Show each line of the records in which the word "vacancy" occurs.

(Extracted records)
------------------------------------------------

Source of all values: a machine-learned model estimating the named method's output, not calculations or measurements. Some random noise has been added.

For the segregation energy (minimum dopant energy over interface sites minus its energy within the semiconductor) of a single bismuth atom replacing Ge at an interface site in the a-La0.6Al0.4O1.5/Ge(100) stack (remark: an idealized interface; a learned potential made the glass), ML-r2SCAN meta-GGA yields about -0.4 eV.
If ML-r2SCAN meta-GGA is used for one antimony atom in place of a host Si atom at the buried interface of Mg-covered Si(111) (remark: an idealized interface), the resulting dopant segregation energy (positive if the dopant prefers the semiconductor interior to every interface site) is about -1.06 eV.
The predicted relaxed separation energy per unit area for K(110) deposited over fluorine at a dose of 1.3e15 cm^-2 on TaN-terminated TaN(10-11) (tungsten carbide type) (remark: not checked against measurements), using ML-r2SCAN meta-GGA, is about 0.2 J/m2.
Based on ML-r2SCAN meta-GGA, the bulk-to-interface segregation energy for an interface between a-Al2Hf2O7 and Si(100) containing an extra sodium atom between lattice sites (remark: an idealized interface; a learned potential made the glass) is estimated at about -3.34 eV.
The ML-HSE06 hybrid DFT result for the binding energy (positive if they attract) (between neutral defects) of the Mn_Ge-Mo_Ge complex in diamond-cubic germanium is about 1.6 eV.
We consider an overlayer of W(110) on ζ-Fe2N-structured V2C(111) with sulfur at a dose of 1.1e15 cm^-2 at the buried interface (remark: this method has passed no lab check, and failed one on pairs that react), for which the ML-r2SCAN+rVV10 work of adhesion (energy per area to part the interface into relaxed surfaces, leaving the impurity where the energy is lower) is 2.2 J/m2.
Using ML-HSE06 hybrid DFT, we find that the association energy (positive = bound) for neutral defects for a vacancy of O next to interstitial Li in rutile TiO2 (P42/mnm) is 0.2 eV.
The ML-r2SCAN meta-GGA number for the segregation energy (negative when the best interface site is more stable than a site inside the semiconductor) of an extra sulfur atom between lattice sites where ZrSi2 meets SiGe(110) (remark: an idealized interface) is -3.2 eV.
Here the binding energy (positive if they attract) (between neutral defects) for a vacancy of O next to interstitial Sc in Si2N2O (Cmc21) is given by ML-HSE06 hybrid DFT as about 2.4 eV.
What does ML-HSE06 hybrid DFT give for the binding energy Eb (positive if bound) for neutral defects of the C–Ga complex (C_{Ge}–Ga_{Ge}) in α-germanium? about 0.0 eV.
Entry for Al on Si's site next to interstitial W in diamond cubic Si (Fd-3m): ML-HSE06 hybrid DFT binding energy (positive if they attract) (between neutral defects) = 1.2 eV.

------------------------------------------------

Exercise output –
Using ML-HSE06 hybrid DFT, we find that the association energy (positive = bound) for neutral defects for a vacancy of O next to interstitial Li in rutile TiO2 (P42/mnm) is 0.2 eV.
Here the binding energy (positive if they attract) (between neutral defects) for a vacancy of O next to interstitial Sc in Si2N2O (Cmc21) is given by ML-HSE06 hybrid DFT as about 2.4 eV.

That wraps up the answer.